→ **Aim of the exercise**: Retype, word for word, every line of the records below starting at the one that contains "Li₂Se₄SnTh (space group" and ending at the one that contains "platinum–aluminum bond distance"; include both of those lines and nothing more.

→ **Records to process**:

DFT results

In2BiSbS6 (space group Pmn21), +1.5% biaxial strain in the (100) plane, other dimensions held by PBEsol -> energy difference ΔE with respect to the unstrained lattice 2.348 meV atom⁻¹, average in-plane stress (tensile positive) 1.008 GPa
MgSe₄SiTl₂ (space group I-42m), +2% equibiaxial strain in (001), other strain components zero by PET-OMAD-S (machine-learned potential) -> energy difference ΔE with respect to the unstrained lattice 3.733 meV atom⁻¹, average in-plane stress (tensile positive) 1.106 GPa
Au₂Ge₂ScY (space group P3m1), +1.6% equibiaxial strain in (0001), other strain components zero by PBEsol -> energy difference ΔE with respect to the unstrained lattice 8.936 meV atom⁻¹, average in-plane stress (tensile positive) 4.462 GPa
AlBP₂ (space group P-4m2), +1% equibiaxial strain in (001) by PET-OMAD-S (machine-learned potential) -> energy difference ΔE with respect to the unstrained lattice 1.762 meV atom⁻¹, average in-plane stress (tensile positive) 1.778 GPa
Li3YSc2S3Te3 (space group P31m), +1.6% biaxial strain in the (10-10) plane by PBEsol -> energy difference ΔE with respect to the unstrained lattice 3.128 meV atom⁻¹, average in-plane stress (tensile positive) 1.286 GPa
silver selenogallate (space group P-4m2), uniaxial strain ε = +2.4% along [110] by MS0 -> energy difference ΔE with respect to the unstrained lattice 0.571 meV atom⁻¹, longitudinal stress in uniaxial tension (+) or compression (−) 0.686 GPa
Al₅AsInSb₅ (space group P3m1), -1.5% equibiaxial strain in (11-20) by PBEsol -> energy difference ΔE with respect to the unstrained lattice 4.452 meV atom⁻¹, average in-plane stress (tensile positive) -1.653 GPa
CdHgS₂ (space group C2), +2.4% equibiaxial strain in (010) by PET-MAD-S 1.6 (machine-learned potential) -> energy difference ΔE with respect to the unstrained lattice 5.738 meV atom⁻¹, average in-plane stress (tensile positive) 1.625 GPa
CeO₄Sn (space group P4/mmm), -3% equibiaxial strain in (001) by rVV10+U+SOC -> energy difference ΔE with respect to the unstrained lattice 30.39 meV atom⁻¹, average in-plane stress (tensile positive) -13.22 GPa
aluminum monophosphide (space group P4₂/mnm), -3% equibiaxial strain in (100) by SG4 -> energy difference ΔE with respect to the unstrained lattice 8.344 meV atom⁻¹, average in-plane stress (tensile positive) -2.080 GPa
anticotunnite dilithium oxide, -2.4% equibiaxial strain in (001) by PBEsol -> energy difference ΔE with respect to the unstrained lattice 5.328 meV atom⁻¹, average in-plane stress (tensile positive) -4.888 GPa
Al₃BN₄ (space group P-43m), -0.5% equibiaxial strain in (110) by r²SCAN -> energy difference ΔE with respect to the unstrained lattice 0.790 meV atom⁻¹, average in-plane stress (tensile positive) -2.763 GPa
magnesium boronitride (space group P4/mmm), +1.6% equibiaxial strain in (001) by MACE-MPA-0 (machine-learned potential) -> energy difference ΔE with respect to the unstrained lattice 3.374 meV atom⁻¹, average in-plane stress (tensile positive) 3.048 GPa
AgAl₂LiSe₄ (space group I-42m), [110]–[001] shear strain: +5.4% by PBEsol -> energy difference ΔE with respect to the unstrained lattice 4.110 meV atom⁻¹, σ_shear 1.050 GPa
SrCaBr2 (space group R-3m), +3% uniaxial strain along [1-100], other dimensions held by PET-OMat-S (machine-learned potential) -> energy difference ΔE with respect to the unstrained lattice 2.088 meV atom⁻¹, longitudinal stress in uniaxial tension (+) or compression (−) 0.534 GPa
As₂Cd₂PSbSi₂ (space group C2), uniaxial strain ε = +2% along [010] by mBEEF -> energy difference ΔE with respect to the unstrained lattice 2.006 meV atom⁻¹, longitudinal stress in uniaxial tension (+) or compression (−) 1.395 GPa
CsLa₂O₄Rb (space group P-6m2), +3% equibiaxial strain in (0001) by SevenNet-0 (machine-learned potential) -> energy difference ΔE with respect to the unstrained lattice 18.50 meV atom⁻¹, average in-plane stress (tensile positive) 4.617 GPa
orthorhombic tridymite (silicon(IV) oxide) (space group C222₁), uniaxial strain ε = -2% along [001] by LDA -> energy difference ΔE with respect to the unstrained lattice 1.264 meV atom⁻¹, longitudinal stress in uniaxial tension (+) or compression (−) -0.994 GPa
Al₂AsIn₂P₃ (space group R3m), uniaxial strain ε = +2% along [0001] by GFN1-xTB (tight binding) -> energy difference ΔE with respect to the unstrained lattice 2.501 meV atom⁻¹, longitudinal stress in uniaxial tension (+) or compression (−) 1.755 GPa
C₂Ge₇Sn (space group I-4m2), -1% equibiaxial strain in (100) by r²SCAN -> energy difference ΔE with respect to the unstrained lattice 1.605 meV atom⁻¹, average in-plane stress (tensile positive) -1.235 GPa
AgInSe₄Zn₂ (space group I-42m), -4.5% equibiaxial strain in (001) by PET-OMat-S+D3(BJ) (machine-learned potential) -> energy difference ΔE with respect to the unstrained lattice 17.79 meV atom⁻¹, average in-plane stress (tensile positive) -2.631 GPa
tungsten(IV) telluride (space group R3m), +1.5% equibiaxial strain in (0001) by LDA -> energy difference ΔE with respect to the unstrained lattice 5.304 meV atom⁻¹, average in-plane stress (tensile positive) 2.348 GPa
Li₂Se₄SnTh (space group P2/m), -3% equibiaxial strain in (001) by r²SCAN -> energy difference ΔE with respect to the unstrained lattice 11.26 meV atom⁻¹, average in-plane stress (tensile positive) -2.500 GPa
AsB₂N (space group P-4m2), +1.5% equibiaxial strain in (001) by LDA -> energy difference ΔE with respect to the unstrained lattice 5.654 meV atom⁻¹, average in-plane stress (tensile positive) 6.595 GPa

{"compound": "Mn4O7F", "space_group": "Pc", "method": "r2SCAN+U", "minimum manganese–oxygen bond distance d_min [Å]": 1.83, "minimum manganese–fluorine bond distance d_min [Å]": 1.98}
{"compound": "RbAl(NH2)4", "space_group": "P4/n", "method": "r2SCAN+rVV10", "minimum nitrogen–hydrogen bond distance d_min [Å]": 1.02, "minimum aluminum–nitrogen bond distance d_min [Å]": 1.86, "minimum rubidium–nitrogen bond distance d_min [Å]": 3.24}
{"compound": "La2Pt4Zn5", "space_group": "Fmmm", "method": "DFT-r2SCAN", "minimum platinum–zinc bond distance d_min [Å]": 2.54, "minimum lanthanum–platinum bond distance d_min [Å]": 3.09}
{"compound": "SrMg", "space_group": "C2/m", "method": "DFT-r2SCAN", "Mg–Mg nearest-neighbor distance [Å]": 3.09, "minimum strontium–magnesium bond distance d_min [Å]": 3.70}
{"compound": "SrPd2Si2", "space_group": "Fddd", "method": "DFT-r2SCAN", "minimum palladium–silicon bond distance d_min [Å]": 2.42, "minimum strontium–palladium bond distance d_min [Å]": 3.25}
{"compound": "CaMgMnF6", "space_group": "P-31c", "method": "r2SCAN+U", "minimum magnesium–fluorine bond distance d_min [Å]": 1.99, "minimum manganese–fluorine bond distance d_min [Å]": 2.15, "minimum calcium–fluorine bond distance d_min [Å]": 2.25}
{"compound": "Sc4Pt5Al", "space_group": "P4/mmm", "method": "DFT-r2SCAN", "minimum platinum–aluminum bond distance d_min [Å]": 2.70, "minimum scandium–platinum bond distance d_min [Å]": 2.82}
{"compound": "MnRu3Al2", "space_group": "Cmmm", "method": "DFT-r2SCAN", "minimum ruthenium–aluminum bond distance d_min [Å]": 2.56, "minimum manganese–ruthenium bond distance d_min [Å]": 2.57}
{"compound": "Cs2U4Nb4O23", "space_group": "Cm", "method": "DFT-r2SCAN", "minimum uranium–oxygen bond distance d_min [Å]": 1.80, "minimum niobium–oxygen bond distance d_min [Å]": 1.85, "minimum cesium–oxygen bond distance d_min [Å]": 3.18}
{"compound": "Rb2Ga(IO3)6", "space_group": "R-3", "method": "DFT-r2SCAN", "minimum iodine–oxygen bond distance d_min [Å]": 1.80, "minimum gallium–oxygen bond distance d_min [Å]": 1.97, "minimum rubidium–oxygen bond distance d_min [Å]": 2.97}
{"compound": "Fe4Pt5Zn", "space_group": "P4/mmm", "method": "DFT-r2SCAN", "minimum iron–platinum bond distance d_min [Å]": 2.67, "minimum platinum–zinc bond distance d_min [Å]": 2.67}
{"compound": "CuAu4Zn4", "space_group": "I4/mmm", "method": "DFT-r2SCAN", "minimum copper–gold bond distance d_min [Å]": 2.66, "minimum gold–zinc bond distance d_min [Å]": 2.69}
{"compound": "Sr4PdAu3", "space_group": "Pmm2", "method": "DFT-r2SCAN", "minimum palladium–gold bond distance d_min [Å]": 2.87, "Au–Au nearest-neighbor distance [Å]": 2.92, "minimum strontium–palladium bond distance d_min [Å]": 3.20, "minimum strontium–gold bond distance d_min [Å]": 3.24}
{"compound": "Pa2O2SeS2", "space_group": "R-3m", "method": "r2SCAN+rVV10", "minimum protactinium–oxygen bond distance d_min [Å]": 2.22, "minimum protactinium–sulfur bond distance d_min [Å]": 2.75, "minimum oxygen–selenium bond distance d_min [Å]": 3.02}
{"compound": "ZnGa3Sb4", "space_group": "I-42m", "method": "r2SCAN+rVV10", "minimum zinc–antimony bond distance d_min [Å]": 2.61, "minimum gallium–antimony bond distance d_min [Å]": 2.64}
{"compound": "CaYPtAu", "space_group": "Amm2", "method": "DFT-r2SCAN", "minimum platinum–gold bond distance d_min [Å]": 2.88, "minimum calcium–platinum bond distance d_min [Å]": 2.96, "minimum yttrium–platinum bond distance d_min [Å]": 2.98}
{"compound": "C5H6O4S3", "space_group": "C2/c", "method": "r2SCAN+rVV10", "minimum hydrogen–oxygen bond distance d_min [Å]": 1.01, "minimum carbon–hydrogen bond distance d_min [Å]": 1.09, "minimum carbon–oxygen bond distance d_min [Å]": 1.22, "minimum carbon–sulfur bond distance d_min [Å]": 1.64}
{"compound": "CrMnCo2", "space_group": "I4/mmm", "method": "DFT-r2SCAN", "Co–Co nearest-neighbor distance [Å]": 2.49, "minimum chromium–manganese bond distance d_min [Å]": 2.49}
{"compound": "CsCdP3O9", "space_group": "Pnma", "method": "DFT-r2SCAN", "minimum phosphorus–oxygen bond distance d_min [Å]": 1.47, "minimum cadmium–oxygen bond distance d_min [Å]": 2.24, "minimum cesium–oxygen bond distance d_min [Å]": 3.13}
{"compound": "Cu3NpBr8", "space_group": "R-3m", "method": "r2SCAN+rVV10", "minimum copper–bromine bond distance d_min [Å]": 2.51, "minimum neptunium–bromine bond distance d_min [Å]": 2.77}
{"compound": "ScPt2Zn", "space_group": "I4/mmm", "method": "DFT-r2SCAN", "minimum platinum–zinc bond distance d_min [Å]": 2.77, "minimum scandium–platinum bond distance d_min [Å]": 2.77}
{"compound": "Ag5Al6", "space_group": "Cm", "method": "DFT-r2SCAN", "minimum silver–aluminum bond distance d_min [Å]": 2.73, "Al–Al nearest-neighbor distance [Å]": 2.74}
{"compound": "La2Ag3Zn", "space_group": "Pmm2", "method": "DFT-r2SCAN", "minimum silver–zinc bond distance d_min [Å]": 2.68, "Ag–Ag nearest-neighbor distance [Å]": 2.79, "minimum lanthanum–silver bond distance d_min [Å]": 3.23, "minimum lanthanum–zinc bond distance d_min [Å]": 3.26}
{"compound": "La3Cu2In3", "space_group": "P-62m", "method": "DFT-r2SCAN", "minimum copper–indium bond distance d_min [Å]": 3.01, "minimum lanthanum–copper bond distance d_min [Å]": 3.10}
{"compound": "CaPd3Au2", "space_group": "P6/mmm", "method": "DFT-r2SCAN", "Pd–Pd nearest-neighbor distance [Å]": 2.70, "minimum palladium–gold bond distance d_min [Å]": 2.74, "minimum calcium–gold bond distance d_min [Å]": 3.11}
{"compound": "Ti2Mo2C3", "space_group": "C2/m", "method": "DFT-r2SCAN", "minimum titanium–carbon bond distance d_min [Å]": 2.08, "minimum molybdenum–carbon bond distance d_min [Å]": 2.09}
{"compound": "CeNpSbN2", "space_group": "I4mm", "method": "DFT-r2SCAN", "minimum neptunium–nitrogen bond distance d_min [Å]": 2.22, "minimum cerium–nitrogen bond distance d_min [Å]": 2.29, "minimum neptunium–antimony bond distance d_min [Å]": 3.48}
{"compound": "CsPb2TiCl8", "space_group": "P-1", "method": "r2SCAN+U+rVV10", "minimum titanium–chlorine bond distance d_min [Å]": 2.42, "minimum lead–chlorine bond distance d_min [Å]": 2.73, "minimum cesium–chlorine bond distance d_min [Å]": 3.45}
{"compound": "Sc4NiRu3", "space_group": "P4/mmm", "method": "DFT-r2SCAN", "minimum scandium–ruthenium bond distance d_min [Å]": 2.75, "minimum scandium–nickel bond distance d_min [Å]": 2.76}
{"compound": "CdGaF5·7H2O", "space_group": "P-1", "method": "r2SCAN+rVV10", "minimum oxygen–hydrogen bond distance d_min [Å]": 0.97, "minimum hydrogen–fluorine bond distance d_min [Å]": 1.63, "minimum gallium–fluorine bond distance d_min [Å]": 1.87, "minimum cadmium–oxygen bond distance d_min [Å]": 2.24}
{"compound": "Ca3Au2In9", "space_group": "Immm", "method": "DFT-r2SCAN", "In–In nearest-neighbor distance [Å]": 2.87, "minimum gold–indium bond distance d_min [Å]": 2.90, "minimum calcium–gold bond distance d_min [Å]": 3.25, "minimum calcium–indium bond distance d_min [Å]": 3.39}
{"compound": "CrMnPd4Ga2", "space_group": "P4/mmm", "method": "DFT-r2SCAN", "minimum manganese–palladium bond distance d_min [Å]": 2.68, "minimum palladium–gallium bond distance d_min [Å]": 2.68, "minimum chromium–palladium bond distance d_min [Å]": 2.71}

→ **Answer**:
Li₂Se₄SnTh (space group P2/m), -3% equibiaxial strain in (001) by r²SCAN -> energy difference ΔE with respect to the unstrained lattice 11.26 meV atom⁻¹, average in-plane stress (tensile positive) -2.500 GPa
AsB₂N (space group P-4m2), +1.5% equibiaxial strain in (001) by LDA -> energy difference ΔE with respect to the unstrained lattice 5.654 meV atom⁻¹, average in-plane stress (tensile positive) 6.595 GPa

{"compound": "Mn4O7F", "space_group": "Pc", "method": "r2SCAN+U", "minimum manganese–oxygen bond distance d_min [Å]": 1.83, "minimum manganese–fluorine bond distance d_min [Å]": 1.98}
{"compound": "RbAl(NH2)4", "space_group": "P4/n", "method": "r2SCAN+rVV10", "minimum nitrogen–hydrogen bond distance d_min [Å]": 1.02, "minimum aluminum–nitrogen bond distance d_min [Å]": 1.86, "minimum rubidium–nitrogen bond distance d_min [Å]": 3.24}
{"compound": "La2Pt4Zn5", "space_group": "Fmmm", "method": "DFT-r2SCAN", "minimum platinum–zinc bond distance d_min [Å]": 2.54, "minimum lanthanum–platinum bond distance d_min [Å]": 3.09}
{"compound": "SrMg", "space_group": "C2/m", "method": "DFT-r2SCAN", "Mg–Mg nearest-neighbor distance [Å]": 3.09, "minimum strontium–magnesium bond distance d_min [Å]": 3.70}
{"compound": "SrPd2Si2", "space_group": "Fddd", "method": "DFT-r2SCAN", "minimum palladium–silicon bond distance d_min [Å]": 2.42, "minimum strontium–palladium bond distance d_min [Å]": 3.25}
{"compound": "CaMgMnF6", "space_group": "P-31c", "method": "r2SCAN+U", "minimum magnesium–fluorine bond distance d_min [Å]": 1.99, "minimum manganese–fluorine bond distance d_min [Å]": 2.15, "minimum calcium–fluorine bond distance d_min [Å]": 2.25}
{"compound": "Sc4Pt5Al", "space_group": "P4/mmm", "method": "DFT-r2SCAN", "minimum platinum–aluminum bond distance d_min [Å]": 2.70, "minimum scandium–platinum bond distance d_min [Å]": 2.82}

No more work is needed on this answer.